- **TASK REQUIREMENTS**
From the entries below, output the line with "HfN (space group" and each following line up to and including the line with "clean Ir(111) surface, Zn", exactly as written.
● ● ● ● ●
DFT results

| crystal | symmetry | theory | result |
|---|---|---|---|
| C₃H₈NNaO₆S | #14 | r²SCAN+rVV10 | mean Bader basin volume (Na) 8.3 Å³; mean Bader basin volume (C) 6.8 Å³; mean Bader basin volume (O) 17.5 Å³; mean Bader basin volume (N) 12.7 Å³; mean Bader basin volume (H) 3.5 Å³; mean Bader basin volume (S) 5.0 Å³ |
| SrSn₂Se₄ | #23 | r²SCAN+rVV10 | mean Bader basin volume (Sr) 19.8 Å³; mean Bader basin volume (Sn) 22.0 Å³; mean Bader basin volume (Se) 35.0 Å³ |
| DyRuSi | #62 | DFT (r2SCAN) | mean Bader basin volume (Dy) 15.8 Å³; mean Bader basin volume (Ru) 20.8 Å³; mean Bader basin volume (Si) 16.6 Å³ |
| Mn4AuS8 | F-43m | DFT (r2SCAN) | mean Bader basin volume (Au) 23.3 Å³; mean Bader basin volume (Mn) 9.5 Å³; mean Bader basin volume (S) 23.1 Å³ |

clean a-InGaZnO4 slab, surface Zn atom (bonded to 2 O, and to Ru of the adsorbate; 0.9 Å below the adsorbate-free surface's top heavy atom) beside intact adsorbed Ru(EtCp)2, adsorbed at a surface density of 0.86 × 10¹⁴ per cm² by r2SCAN on r2SCAN+rVV10 geometries (remark: one small patch, and a learned potential made the glass; a bond of the surface opens) → ground-state QTAIM charge of Zn 1.08 e, Zn Bader charge (core-hole state, incl. hole charge) 1.55 e
single Zn atom on free-standing graphene with a six-atom vacancy (one ring removed) whose 6 edge atoms are substituted by N, adsorbed state, relaxed by r2SCAN+rVV10 → QB(Zn) 1.23 e, Hirshfeld atomic spin moment, Zn 0.00 μB, total magnetic moment 0 μB, shortest Zn–N distance d_min 1.96 angstrom
interstitially incorporated Zn in amorphous In2O3, q = +2 e, averaged over the simulation cells by r2SCAN (remark: a learned potential made the glass) → QTAIM charge of Zn at the transition state of migration 1.27 e, net spin moment at the transition state of migration 0 μB, Zn nearest-neighbor distance at the top of the migration barrier 1.90 angstrom, saddle-point strain energy of the amorphous network during migration 3.82 eV
interstitially incorporated Zn in amorphous LaAlO3, charge state 0, averaged over the lowest-energy site in each cell by r2SCAN (remark: a learned potential made the glass) → QB(Zn) 0.17 e, total magnetic moment 0 μB
TiN (space group Fm-3m, no. 225), Zn interstitial (Zn_i) by r2SCAN → net Bader charge of zinc 0.84 e, μ(Zn) 0.0 μB, relaxation volume 19.0 Å³, closest Zn-N contact 1.90 angstrom, closest Zn-Ti contact 2.24 angstrom
hydroxylated wurtzite ZnO(0001), with 5.6 bridging OH per nm², surface Zn atom (bonded to 4 O; 1.2 Å below the adsorbate-free surface's top heavy atom; one of 2 alike) beside the adsorbed product of the step O-H* + ZnEt2 → O-ZnEt* + C2H6, coverage 0.92 per nm² by r2SCAN on r2SCAN+rVV10 geometries (remark: the slab has an unscreened polarization field; the product may have lower forms) → ground-state QTAIM charge of Zn 1.28 e, Zn Bader charge (core-hole state, incl. hole charge) 1.83 e, full span of initial-state Zn 2p3/2 XPS shifts within the set of like atoms (highest − lowest) 0.30 eV
rutile SnO2, O vacancy defect next to Zn incorporated on the Sn sublattice (VO–ZnSn), charge 0, atom: Zn with 5 O at 1.96 to 2.10 Å, part of the defect by r2SCAN → Zn Bader charge q (ground state) 1.38 e
CdS (space group P63mc, no. 186), Zn substituting for Cd at the I2 intrinsic stacking fault on (0001), q = 0 by r2SCAN → Bader charge on Zn at the site closest to the fault plane 0.98 e, nearest-neighbour distance of Zn at the site closest to the fault plane 2.37 angstrom, net atomic charge of Zn from Bader analysis, far from the fault 0.99 e, nearest-neighbor distance of Zn far from the fault 2.369 angstrom, relaxation volume Ω_rel in the bulk-like region distant from the fault -13.1 Å³
HfN (space group Fm-3m, no. 225), vacancy-assisted Zn migration, occupying the N lattice site, associated with a missing N atom by r2SCAN → Bader charge of Zn in the lowest-energy configuration -1.74 e, local magnetic moment on Zn in the most stable configuration 0.0 μB, relaxation volume Ω_rel of the lowest-energy state 12.1 Å³, closest Zn-Hf contact in the lowest-energy structure 2.40 angstrom
interstitially incorporated Zn in amorphous TiN, relaxed from the largest voids, site-averaged by r2SCAN (remark: a learned potential made the glass) → QB(Zn) at the TS of the lowest-Ea hop 0.42 e, volume assigned to zinc by Bader partitioning at the transition state of the lowest-activation-energy hop 13.0 Å³, magnetic moment of Zn at the easiest hop's saddle 0.0 μB, distance from Zn to its nearest atom at the easiest hop's saddle 2.04 angstrom
TaSi2 (space group P6222, no. 180), Zn incorporated on the Si sublattice (ZnSi) by r2SCAN → net Bader charge of zinc -0.10 e, μ(Zn) 0.0 μB, relaxation volume 2.5 Å³, closest Zn-Si contact 2.54 angstrom, closest Zn-Ta contact 2.66 angstrom
Al3Sc (space group Pm-3m, no. 221), vacancy-assisted Zn migration, occupying the Al lattice site, associated with a missing Al atom by r2SCAN → Bader charge on Zn at the saddle point -0.79 e, m_Zn at the TS 0.0 μB, relaxation volume at the saddle point 1.5 Å³, shortest Zn–Al separation in the transition-state geometry 2.83 angstrom, shortest Zn–Sc separation in the transition-state geometry 2.89 angstrom
clean Ir(111) surface, Zn atom (bonded to 3 Ir of the surface) of the adsorbed product of the step ZnEt* → Zn* + Et* (earlier: ZnEt2 dissociates at its bond to Et), adsorbed at a surface density of 0.98 × 10¹⁴ per cm² by r2SCAN on r2SCAN+rVV10 geometries (remark: the product may have lower forms) → ground-state QTAIM charge of Zn 0.43 e, Zn Bader charge (core-hole state, incl. hole charge) 0.59 e, Bader electron gain ΔN of the adsorbate in response to core ionization (overestimates the transferred charge) 0.82
one Zn atom on a freestanding ML h-BN membrane with a single N-site vacancy (V_N), adatom site after deposition from below by r2SCAN+rVV10 → QB(Zn) 0.06 e, Hirshfeld atomic spin moment, Zn 0.53 μB, total magnetic moment 1 μB, shortest Zn–B distance d_min 2.22 angstrom
TiAl3 (space group I4/mmm), Zn migration by the vacancy mechanism, on Al's site, paired with a vacancy of Al by r2SCAN → Bader charge on Zn at the saddle point -0.84 e, m_Zn at the TS 0.0 μB, relaxation volume at the saddle point -1.9 Å³, shortest Zn–Al separation in the transition-state geometry 2.64 angstrom, shortest Zn–Ti separation in the transition-state geometry 2.86 angstrom
an extra Zn atom in porous organosilicate glass (SiCOH) with two methyl groups to three Si, charge 0, mean over cells by r2SCAN (remark: the glass is a bond-switching model) → Bader charge of Zn in the initial state of the migration 0.05 e, net spin moment at the initial site of the migration path 0 μB, distance between Zn and the closest neighboring atom in the initial configuration for migration 3.29 angstrom, host strain energy at the start of the migration path 0.00 eV
CdTe (space group F-43m, no. 216), Zn substituting for Cd at an intrinsic stacking fault (ISF) on (111), q = 0 by r2SCAN → Bader charge on Zn at the site closest to the fault plane 0.64 e, nearest-neighbour distance of Zn at the site closest to the fault plane 2.684 angstrom, net atomic charge of Zn from Bader analysis, far from the fault 0.63 e, nearest-neighbor distance of Zn far from the fault 2.682 angstrom, relaxation volume Ω_rel in the bulk-like region distant from the fault -14.7 Å³
TiAlN2 (space group I41/amd, no. 141), vacancy-assisted Zn migration, alloy with ordered site occupancy, diffusing atom at a N lattice site, forming a pair with a missing N atom by r2SCAN → Bader charge of Zn in the lowest-energy configuration -1.93 e, local magnetic moment on Zn in the most stable configuration 0.0 μB, relaxation volume Ω_rel of the lowest-energy state 13.0 Å³, closest Zn-Al contact in the lowest-energy structure 2.16 angstrom, closest Zn-Ti contact in the lowest-energy structure 2.28 angstrom
an extra Zn atom in amorphous SiO2 of ordinary density, built by bond switching, charge 0, mean over cells by r2SCAN (remark: the glass is a bond-switching model) → Bader charge of Zn in the initial state of the migration 0.08 e, net spin moment at the initial site of the migration path 0 μB, distance between Zn and the closest neighboring atom in the initial configuration for migration 3.22 angstrom, host strain energy at the start of the migration path 0.01 eV
Pt (space group Fm-3m, no. 225), Zn substituting for Pt at the unstable stacking fault for 1/6[11-2] slip on (111) by r2SCAN → Bader charge on Zn at the site closest to the fault plane 0.80 e, nearest-neighbour distance of Zn at the site closest to the fault plane 2.731 angstrom, net atomic charge of Zn from Bader analysis, far from the fault 0.81 e, nearest-neighbor distance of Zn far from the fault 2.746 angstrom, relaxation volume Ω_rel in the bulk-like region distant from the fault -2.0 Å³
individual Zn atom on a free-standing 1H-MoS2 membrane with a hole of one Mo atom and the six S atoms bonded to it, adsorbed state, relaxed by r2SCAN+rVV10 → QB(Zn) -0.08 e, Hirshfeld atomic spin moment, Zn 0.00 μB, total magnetic moment 0 μB, shortest Zn–Mo distance d_min 2.99 angstrom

Computed values

DFT-r2SCAN predicts that an In atom (neighbours O at 2.05, 2.10, 2.11, 2.13 and 2.14 Å; nearest metal In at 3.19 Å; 3.24 Å from the defect) at interstitial H (charge 0; as H on metal; nearest metals Zn at 1.8 Å, Ga at 3.1 Å, Zn at 3.2 Å, In at 3.2 Å and In at 3.3 Å) in underdense amorphous InGaZnO4 of density 5.24 g/cm³ (remark: a learned potential made the glass; this form is never the stable one in HSE06) has a net s spin on the atom (in its PAW sphere) of -0.001 electrons, a net p spin on the atom (in its PAW sphere) of -0.001 electrons and a net d spin on the atom (in its PAW sphere) of 0.000 electrons.
HSE06 on r²SCAN geometries predicts that an O atom (neighbours In at 2.07 Å (which has 3 O), In at 2.08 Å (6 O), In at 2.13 Å (6 O); 3.4 Å from the defect) at an O vacancy holding one H (charge 0; as H on metal; the missing O was bonded to 3 In and 1 Zn; nearest metals Zn at 1.9 Å, In at 2.2 Å, In at 2.8 Å, In at 3.4 Å and Zn at 3.8 Å) in amorphous In-Ga-Zn-O (In:Ga:Zn = 1:1:2) (remark: a learned potential made the glass; this form is never the stable one in HSE06) has a net s spin on the atom (in its PAW sphere) of 0.008 electrons and a net p spin on the atom (in its PAW sphere) of 0.089 electrons.
LAK on r²SCAN geometries predicts that a Zn atom (neighbours O at 1.92, 1.96, 1.97 and 2.10 Å; nearest metal Ga at 2.89 Å; 4.57 Å from the defect) at an O vacancy (charge +1; the missing O was bonded to 1 In and 2 Ga; nearest metals Ga at 1.7 Å, In at 2.7 Å, Ga at 2.9 Å, Ga at 3.0 Å and Zn at 3.1 Å) in amorphous In-Ga-Zn oxide (In:Ga:Zn = 1:2:1) (remark: a learned potential made the glass; this form is never the stable one in HSE06) has a net s spin on the atom (in its PAW sphere) of 0.002 electrons, a net p spin on the atom (in its PAW sphere) of 0.002 electrons and a net d spin on the atom (in its PAW sphere) of 0.002 electrons.
HSE06 on r²SCAN geometries predicts that an In atom (neighbours O at 2.05, 2.06, 2.11, 2.19 and 2.27 Å; nearest metal Ga at 3.24 Å; 4.85 Å from the defect) at an O vacancy holding two H (charge +1; as H2; the missing O was bonded to 1 In and 2 Ga; nearest metals Ga at 1.9 Å, Ga at 2.2 Å, In at 2.4 Å, Ga at 3.3 Å and Ga at 3.6 Å) in amorphous In-Ga-O with In:Ga = 1:5 (remark: a learned potential made the glass; this form is never the stable one in HSE06) has a net s spin on the atom (in its PAW sphere) of 0.005 electrons, a net p spin on the atom (in its PAW sphere) of 0.002 electrons and a net d spin on the atom (in its PAW sphere) of 0.000 electrons.
DFT-r2SCAN predicts that a Zn atom (neighbours O at 1.92, 1.95 and 1.96 Å; nearest metal Zn at 2.53 Å; 2.18 Å from the defect) with the most spin in its sphere at an O vacancy (charge +1; the missing O was bonded to 5 Zn; nearest metals Zn at 2.2 Å, Zn at 2.2 Å, Zn at 2.3 Å, Zn at 2.4 Å and Zn at 2.7 Å) in amorphous Ga-Zn oxide (Ga:Zn = 1:5) (remark: a learned potential made the glass; it may ionize in a larger cell; this form is never the stable one in HSE06) has a net s spin on the atom (in its PAW sphere) of 0.050 electrons, a net p spin on the atom (in its PAW sphere) of 0.047 electrons and a net d spin on the atom (in its PAW sphere) of 0.009 electrons.
HSE06 on r²SCAN geometries gives a Ga atom (neighbours O at 1.81, 1.84, 1.86 and 1.95 Å; H at 1.94 Å; nearest metal Ga at 3.18 Å; 1.94 Å from the defect) at interstitial H (charge 0; as H on metal; nearest metals Ga at 1.8 Å, Ga at 1.9 Å, Ga at 2.4 Å, Ga at 2.9 Å and Ga at 3.0 Å) in amorphous Ga2O3 (remark: a learned potential made the glass; the structure isn't a minimum in HSE06; this form is never the stable one in HSE06) a net s spin on the atom (in its PAW sphere) of -0.003 electrons, a net p spin on the atom (in its PAW sphere) of -0.003 electrons and a net d spin on the atom (in its PAW sphere) of 0.006 electrons.
HSE06 on r²SCAN geometries predicts that a Zn atom (neighbours O at 1.95, 2.04, 2.06 and 2.08 Å; nearest metal Zn at 2.92 Å; 4.07 Å from the defect) at an O vacancy holding one H (charge 0; as H on metal; the missing O was bonded to 4 Zn; nearest metals Zn at 1.7 Å, Zn at 2.0 Å, Zn at 2.3 Å, Zn at 2.7 Å and Zn at 3.2 Å) in amorphous Ga-Zn-O with Ga:Zn = 1:2 (remark: a learned potential made the glass; it may ionize in a larger cell; this form is never the stable one in HSE06) has a net s spin on the atom (in its PAW sphere) of 0.003 electrons, a net p spin on the atom (in its PAW sphere) of 0.004 electrons and a net d spin on the atom (in its PAW sphere) of 0.009 electrons.
DFT-r2SCAN predicts that an O atom (neighbours In at 2.10 Å (which has 6 O), In at 2.10 Å (6 O), Zn at 2.14 Å (5 O), In at 2.18 Å (4 O); 2.84 Å from the defect) at an O vacancy holding one H (charge 0; as H on metal; the missing O was bonded to 2 In and 1 Zn; nearest metals In at 2.0 Å, In at 2.0 Å, Zn at 3.0 Å, Zn at 3.3 Å and In at 3.7 Å) in amorphous In-Zn-O with In:Zn = 2:1 (remark: a learned potential made the glass; it may ionize in a larger cell; this form is never the stable one in HSE06) has a net s spin on the atom (in its PAW sphere) of 0.008 electrons and a net p spin on the atom (in its PAW sphere) of 0.067 electrons.
HSE06 on r²SCAN geometries gives an In atom (neighbours O at 2.07, 2.09, 2.15, 2.34 and 2.36 Å; H at 2.18 Å; nearest metal Zn at 3.11 Å; 2.18 Å from the defect) at interstitial H (charge 0; as H on metal; nearest metals Zn at 1.8 Å, Zn at 2.0 Å, In at 2.2 Å, Zn at 3.1 Å and Zn at 3.1 Å) in amorphous In-Zn-O with In:Zn = 1:2 (remark: a learned potential made the glass; the structure isn't a minimum in HSE06; this form is never the stable one in HSE06) a net s spin on the atom (in its PAW sphere) of -0.009 electrons, a net p spin on the atom (in its PAW sphere) of -0.004 electrons and a net d spin on the atom (in its PAW sphere) of 0.008 electrons.
DFT-r2SCAN predicts that a Ga atom (neighbours O at 1.82, 1.86, 1.89 and 1.89 Å; nearest metal Ga at 3.08 Å; 3.97 Å from the defect) at an O vacancy (charge +1; the missing O was bonded to 3 Ga and 1 Zn; nearest metals Ga at 1.6 Å, Ga at 1.9 Å, Zn at 2.6 Å, Ga at 2.8 Å and Ga at 3.6 Å) in amorphous Ga-Zn-O with Ga:Zn = 5:1 (remark: a learned potential made the glass; this form is never the stable one in HSE06) has a net s spin on the atom (in its PAW sphere) of 0.004 electrons, a net p spin on the atom (in its PAW sphere) of 0.004 electrons and a net d spin on the atom (in its PAW sphere) of 0.001 electrons.
LAK on r²SCAN geometries predicts that an H atom (neighbours In at 2.40 Å (which has 5 O); nearest O at 2.40 and 2.58 Å) with the most spin in its sphere at interstitial H (charge 0; as H on metal; nearest metals In at 2.4 Å, Zn at 2.7 Å, Zn at 2.8 Å, Zn at 3.0 Å and In at 3.1 Å) in amorphous In-Ga-Zn oxide (In:Ga:Zn = 3:1:2) (remark: a learned potential made the glass; the structure isn't a minimum in HSE06; this form is never the stable one in HSE06) has a net s spin on the atom (in its PAW sphere) of 0.342 electrons.
LAK on r²SCAN geometries gives an O atom (neighbours Zn at 1.98 Å (which has 4 O), In at 2.11 Å (6 O), In at 2.11 Å (6 O), In at 2.54 Å (7 O); 2.55 Å from the defect) at interstitial H (charge 0; as H on metal; nearest metals Zn at 1.7 Å, Zn at 2.3 Å, Ga at 2.9 Å, Ga at 3.2 Å and Ga at 3.3 Å) in amorphous In-Ga-Zn-O (In:Ga:Zn = 3:2:1) (remark: a learned potential made the glass; the structure isn't a minimum in HSE06; this form is never the stable one in HSE06) a net s spin on the atom (in its PAW sphere) of 0.007 electrons and a net p spin on the atom (in its PAW sphere) of 0.100 electrons.
LAK on r²SCAN geometries predicts that a Zn atom (neighbours O at 1.87, 1.94, 2.04 and 2.28 Å; nearest metal Zn at 2.84 Å; 3.22 Å from the defect) at an O vacancy (charge +1; the missing O was bonded to 1 Ga and 2 Zn; nearest metals Ga at 1.5 Å, Zn at 2.1 Å, Zn at 2.2 Å, Ga at 2.9 Å and Ga at 3.2 Å) in amorphous Ga-Zn-O with Ga:Zn = 1:1 (remark: a learned potential made the glass; this form is never the stable one in HSE06) has a net s spin on the atom (in its PAW sphere) of 0.003 electrons, a net p spin on the atom (in its PAW sphere) of 0.002 electrons and a net d spin on the atom (in its PAW sphere) of 0.001 electrons.
DFT-r2SCAN predicts that an In atom (neighbours O at 2.07, 2.09, 2.13, 2.13, 2.21 and 2.53 Å; nearest metal Ga at 3.01 Å; 3.4 Å from the defect) at an O vacancy (charge +1; the missing O was bonded to 3 Ga; nearest metals Ga at 1.9 Å, Ga at 2.0 Å, Ga at 2.5 Å, In at 3.2 Å and Ga at 3.3 Å) in amorphous In-Ga oxide (In:Ga = 1:2) (remark: a learned potential made the glass; it may ionize in a larger cell; this form is never the stable one in HSE06) has a net s spin on the atom (in its PAW sphere) of 0.003 electrons, a net p spin on the atom (in its PAW sphere) of 0.001 electrons and a net d spin on the atom (in its PAW sphere) of 0.000 electrons.
HSE06 on r²SCAN geometries gives an In atom (neighbours O at 2.07, 2.15, 2.18, 2.19 and 2.27 Å; nearest metal In at 3.15 Å; 2.11 Å from the defect) at an O vacancy (charge +1; the missing O was bonded to 2 In and 1 Ga; nearest metals In at 2.0 Å, In at 2.1 Å, Ga at 2.8 Å, Zn at 3.7 Å and Ga at 3.8 Å) in amorphous In-Ga-Zn-O (In:Ga:Zn = 2:1:1) (remark: a learned potential made the glass; this form is never the stable one in HSE06) a net s spin on the atom (in its PAW sphere) of 0.019 electrons, a net p spin on the atom (in its PAW sphere) of 0.018 electrons and a net d spin on the atom (in its PAW sphere) of 0.006 electrons.
LAK on r²SCAN geometries predicts that an O atom (neighbours Ga at 1.89 Å (which has 3 O), In at 2.21 Å (5 O), In at 2.29 Å (6 O), In at 2.37 Å (6 O); 2.66 Å from the defect) at an O vacancy (charge +1; the missing O was bonded to 3 In and 1 Ga; nearest metals Ga at 1.9 Å, In at 2.1 Å, In at 2.4 Å, In at 2.5 Å and In at 3.7 Å) in amorphous In-Ga-O with In:Ga = 3:1 (remark: a learned potential made the glass; this form is never the stable one in HSE06) has a net s spin on the atom (in its PAW sphere) of 0.006 electrons and a net p spin on the atom (in its PAW sphere) of 0.059 electrons.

Simulation summary

| Crystal | Case | Functional | Result |
|---|---|---|---|
| second transition state in the aqueous cleavage of the In-O bond of In(OH)2(H2O)-OGa(OH)2(H2O) (a cluster model of an oxide of In, Ga, Zn or Sn, such as IGZO or ITO) by HF2⁻ | 3 further explicit waters, etchant at 1 mol/L, a path on which the metal first binds the new group; at this point: In-F forms | B3LYP-D4/C-PCM | distance between the central In and the leaving O 2.140 Å; modulus of the imaginary frequency ω<sub>i</sub> 72 cm-1; indium–fluorine separation along the forming bond 2.978 Å; angle between the forming bond and the leaving-group bond 57 ° |
| the first transition state in the aqueous cleavage of the In-O bond of In(OH)F(H2O)-OIn(OH)2(H2O) (a cluster model of In2O3) by H3PO4 | 3 further explicit waters, etchant at 1 mol/L, a path on which the metal first binds the new group; at this point: In-O forms | B3LYP-D4/C-PCM | distance between the central In and the leaving O 2.144 Å; modulus of the imaginary frequency ω<sub>i</sub> 97 cm-1; indium–oxygen separation along the forming bond 2.944 Å; angle between the forming bond and the leaving-group bond 96 ° |
| first intermediate in the aqueous cleavage of the In-O bond of In(OH)2(H2O)-OSn(OH)3 (a cluster model of an oxide of In, Ga, Zn or Sn, such as IGZO or ITO) by oxalic acid | 3 further explicit waters, etchant at 1 mol/L, a path on which the metal first binds the new group; at this point: with the bond whole and a new group other than water on the metal | B3LYP-D4/C-PCM | distance between the central In and the leaving O 2.078 Å |
| gaseous In(hfac) | hfac: hexafluoroacetylacetonato | PBE0-D3(BJ) | In-O bond distance, center to ligand 2.292 Å; central In atomic charge from intrinsic atomic orbitals 0.58 e; central-atom In charge from Bader charge analysis 0.81 e |
| gaseous In(OMe)2⁺ | singlet, cation of: dimethoxoindium | ωB97X-D3(BJ) | indium–oxygen distance (centre to ligand) 1.882 Å; angle O-In-O 170 ° |
| first intermediate in the aqueous cleavage of the In-O bond of [In(OH)3-OSi(OH)3]⁻ (a cluster model of a silicate of In) by HF with H3O⁺ | 3 further explicit waters, etchant at 1 mol/L, its parts already together, a path on which the metal first binds the new group; at this point: with the bond whole and a new group other than water on the metal | B3LYP-D4/C-PCM | distance between the central In and the leaving O 2.129 Å; indium–fluorine distance in the new bond 2.068 Å; entering group–reaction centre–leaving group bond angle 171 ° |
| first intermediate in the aqueous cleavage of the In-O bond of In(OH)2(H2O)-OZn(OH)(H2O)2 (a cluster model of an oxide of In, Ga, Zn or Sn, such as IGZO or ITO) by H3PO4 | 3 further explicit waters, etchant at 1 mol/L, a path on which the metal first binds the new group; at this point: with the bond whole and a new group other than water on the metal | B3LYP-D4/C-PCM | distance between the central In and the leaving O 2.108 Å |
| the first transition state in the aqueous cleavage of the In-O bond of In(OH)2(H2O)-OGa(OH)2(H2O) (a cluster model of an oxide of In, Ga, Zn or Sn, such as IGZO or ITO) by F⁻ | 3 further explicit waters, etchant at 1 mol/L, a path on which the metal first binds the new group; at this point: In-F forms | B3LYP-D4/C-PCM | distance between the central In and the leaving O 2.172 Å; modulus of the imaginary frequency ω<sub>i</sub> 83 cm-1; indium–fluorine separation along the forming bond 2.992 Å; angle between the forming bond and the leaving-group bond 57 ° |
● ● ● ● ●
- **WRITTEN RESPONSE**
HfN (space group Fm-3m, no. 225), vacancy-assisted Zn migration, occupying the N lattice site, associated with a missing N atom by r2SCAN → Bader charge of Zn in the lowest-energy configuration -1.74 e, local magnetic moment on Zn in the most stable configuration 0.0 μB, relaxation volume Ω_rel of the lowest-energy state 12.1 Å³, closest Zn-Hf contact in the lowest-energy structure 2.40 angstrom
interstitially incorporated Zn in amorphous TiN, relaxed from the largest voids, site-averaged by r2SCAN (remark: a learned potential made the glass) → QB(Zn) at the TS of the lowest-Ea hop 0.42 e, volume assigned to zinc by Bader partitioning at the transition state of the lowest-activation-energy hop 13.0 Å³, magnetic moment of Zn at the easiest hop's saddle 0.0 μB, distance from Zn to its nearest atom at the easiest hop's saddle 2.04 angstrom
TaSi2 (space group P6222, no. 180), Zn incorporated on the Si sublattice (ZnSi) by r2SCAN → net Bader charge of zinc -0.10 e, μ(Zn) 0.0 μB, relaxation volume 2.5 Å³, closest Zn-Si contact 2.54 angstrom, closest Zn-Ta contact 2.66 angstrom
Al3Sc (space group Pm-3m, no. 221), vacancy-assisted Zn migration, occupying the Al lattice site, associated with a missing Al atom by r2SCAN → Bader charge on Zn at the saddle point -0.79 e, m_Zn at the TS 0.0 μB, relaxation volume at the saddle point 1.5 Å³, shortest Zn–Al separation in the transition-state geometry 2.83 angstrom, shortest Zn–Sc separation in the transition-state geometry 2.89 angstrom
clean Ir(111) surface, Zn atom (bonded to 3 Ir of the surface) of the adsorbed product of the step ZnEt* → Zn* + Et* (earlier: ZnEt2 dissociates at its bond to Et), adsorbed at a surface density of 0.98 × 10¹⁴ per cm² by r2SCAN on r2SCAN+rVV10 geometries (remark: the product may have lower forms) → ground-state QTAIM charge of Zn 0.43 e, Zn Bader charge (core-hole state, incl. hole charge) 0.59 e, Bader electron gain ΔN of the adsorbate in response to core ionization (overestimates the transferred charge) 0.82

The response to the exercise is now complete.